Look below for the line that has "O 8.178 10.355 12.096". Set down the lines from there through the line that has "H 0.551 0.795 17.178", exactly as written.

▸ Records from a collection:
++++++++++++++++++++

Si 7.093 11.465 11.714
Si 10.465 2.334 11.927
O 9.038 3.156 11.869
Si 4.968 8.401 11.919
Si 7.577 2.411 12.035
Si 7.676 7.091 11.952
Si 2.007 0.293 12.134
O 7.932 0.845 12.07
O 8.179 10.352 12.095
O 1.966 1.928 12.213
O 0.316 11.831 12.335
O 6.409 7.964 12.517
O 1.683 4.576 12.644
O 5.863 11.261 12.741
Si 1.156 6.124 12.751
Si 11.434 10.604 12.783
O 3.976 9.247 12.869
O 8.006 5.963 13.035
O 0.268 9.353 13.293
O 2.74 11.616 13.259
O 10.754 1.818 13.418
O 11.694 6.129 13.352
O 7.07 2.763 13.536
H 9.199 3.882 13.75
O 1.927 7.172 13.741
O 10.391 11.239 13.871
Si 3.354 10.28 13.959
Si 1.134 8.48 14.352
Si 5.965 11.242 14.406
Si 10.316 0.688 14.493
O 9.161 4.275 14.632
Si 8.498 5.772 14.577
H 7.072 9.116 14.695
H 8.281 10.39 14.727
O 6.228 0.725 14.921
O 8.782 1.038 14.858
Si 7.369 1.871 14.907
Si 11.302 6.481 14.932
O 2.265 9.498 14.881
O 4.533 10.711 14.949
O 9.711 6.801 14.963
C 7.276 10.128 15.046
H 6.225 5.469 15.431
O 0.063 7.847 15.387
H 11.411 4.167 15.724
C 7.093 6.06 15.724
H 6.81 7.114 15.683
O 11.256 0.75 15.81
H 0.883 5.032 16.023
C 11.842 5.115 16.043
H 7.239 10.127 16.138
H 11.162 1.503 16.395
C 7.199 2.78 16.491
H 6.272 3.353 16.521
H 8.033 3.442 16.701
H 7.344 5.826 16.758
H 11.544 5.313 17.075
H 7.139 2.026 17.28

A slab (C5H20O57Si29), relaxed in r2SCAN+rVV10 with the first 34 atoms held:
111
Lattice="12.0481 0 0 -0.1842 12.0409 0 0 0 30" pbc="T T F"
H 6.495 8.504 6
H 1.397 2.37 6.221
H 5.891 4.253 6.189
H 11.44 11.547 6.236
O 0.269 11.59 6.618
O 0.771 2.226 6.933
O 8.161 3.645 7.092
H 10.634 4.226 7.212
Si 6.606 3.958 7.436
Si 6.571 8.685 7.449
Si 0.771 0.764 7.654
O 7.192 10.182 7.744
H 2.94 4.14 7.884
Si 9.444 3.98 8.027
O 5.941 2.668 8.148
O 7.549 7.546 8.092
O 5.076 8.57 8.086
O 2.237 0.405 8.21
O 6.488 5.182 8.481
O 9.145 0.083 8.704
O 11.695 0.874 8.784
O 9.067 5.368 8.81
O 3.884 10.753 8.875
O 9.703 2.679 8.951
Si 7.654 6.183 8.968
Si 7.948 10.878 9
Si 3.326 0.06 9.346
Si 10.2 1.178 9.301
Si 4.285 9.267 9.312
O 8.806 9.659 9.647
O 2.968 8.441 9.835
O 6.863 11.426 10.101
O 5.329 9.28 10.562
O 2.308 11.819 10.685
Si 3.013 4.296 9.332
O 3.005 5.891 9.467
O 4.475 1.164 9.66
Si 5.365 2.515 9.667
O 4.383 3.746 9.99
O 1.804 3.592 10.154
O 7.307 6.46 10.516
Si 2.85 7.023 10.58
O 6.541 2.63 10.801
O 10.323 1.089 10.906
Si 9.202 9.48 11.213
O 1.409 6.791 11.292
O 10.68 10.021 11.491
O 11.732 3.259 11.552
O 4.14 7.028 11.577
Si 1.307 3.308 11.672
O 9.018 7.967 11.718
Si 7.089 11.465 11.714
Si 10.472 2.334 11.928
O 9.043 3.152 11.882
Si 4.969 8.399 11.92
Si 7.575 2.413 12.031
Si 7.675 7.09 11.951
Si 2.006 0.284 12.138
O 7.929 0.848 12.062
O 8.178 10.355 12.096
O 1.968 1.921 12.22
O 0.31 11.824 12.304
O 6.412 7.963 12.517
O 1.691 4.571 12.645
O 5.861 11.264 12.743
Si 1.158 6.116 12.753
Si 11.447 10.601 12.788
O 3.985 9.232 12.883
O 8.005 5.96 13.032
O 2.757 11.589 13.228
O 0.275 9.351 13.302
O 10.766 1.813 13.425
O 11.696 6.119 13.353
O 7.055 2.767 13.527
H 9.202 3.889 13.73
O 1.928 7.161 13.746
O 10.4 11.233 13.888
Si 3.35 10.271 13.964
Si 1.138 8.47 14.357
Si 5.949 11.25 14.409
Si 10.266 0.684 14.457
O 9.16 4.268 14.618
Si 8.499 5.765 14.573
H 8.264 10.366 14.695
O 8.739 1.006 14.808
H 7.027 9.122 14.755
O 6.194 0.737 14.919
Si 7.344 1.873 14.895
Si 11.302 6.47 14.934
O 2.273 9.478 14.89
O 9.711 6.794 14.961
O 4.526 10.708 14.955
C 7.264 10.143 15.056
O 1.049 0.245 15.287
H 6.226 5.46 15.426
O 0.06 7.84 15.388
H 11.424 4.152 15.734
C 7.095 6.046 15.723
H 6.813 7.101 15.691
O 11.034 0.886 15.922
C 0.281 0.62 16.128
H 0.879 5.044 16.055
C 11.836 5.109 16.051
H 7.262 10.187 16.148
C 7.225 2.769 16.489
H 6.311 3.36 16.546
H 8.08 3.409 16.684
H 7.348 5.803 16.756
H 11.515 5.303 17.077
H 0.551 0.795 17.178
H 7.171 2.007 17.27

++++++++++++++++++++

▸ Task solution:
O 8.178 10.355 12.096
O 1.968 1.921 12.22
O 0.31 11.824 12.304
O 6.412 7.963 12.517
O 1.691 4.571 12.645
O 5.861 11.264 12.743
Si 1.158 6.116 12.753
Si 11.447 10.601 12.788
O 3.985 9.232 12.883
O 8.005 5.96 13.032
O 2.757 11.589 13.228
O 0.275 9.351 13.302
O 10.766 1.813 13.425
O 11.696 6.119 13.353
O 7.055 2.767 13.527
H 9.202 3.889 13.73
O 1.928 7.161 13.746
O 10.4 11.233 13.888
Si 3.35 10.271 13.964
Si 1.138 8.47 14.357
Si 5.949 11.25 14.409
Si 10.266 0.684 14.457
O 9.16 4.268 14.618
Si 8.499 5.765 14.573
H 8.264 10.366 14.695
O 8.739 1.006 14.808
H 7.027 9.122 14.755
O 6.194 0.737 14.919
Si 7.344 1.873 14.895
Si 11.302 6.47 14.934
O 2.273 9.478 14.89
O 9.711 6.794 14.961
O 4.526 10.708 14.955
C 7.264 10.143 15.056
O 1.049 0.245 15.287
H 6.226 5.46 15.426
O 0.06 7.84 15.388
H 11.424 4.152 15.734
C 7.095 6.046 15.723
H 6.813 7.101 15.691
O 11.034 0.886 15.922
C 0.281 0.62 16.128
H 0.879 5.044 16.055
C 11.836 5.109 16.051
H 7.262 10.187 16.148
C 7.225 2.769 16.489
H 6.311 3.36 16.546
H 8.08 3.409 16.684
H 7.348 5.803 16.756
H 11.515 5.303 17.077
H 0.551 0.795 17.178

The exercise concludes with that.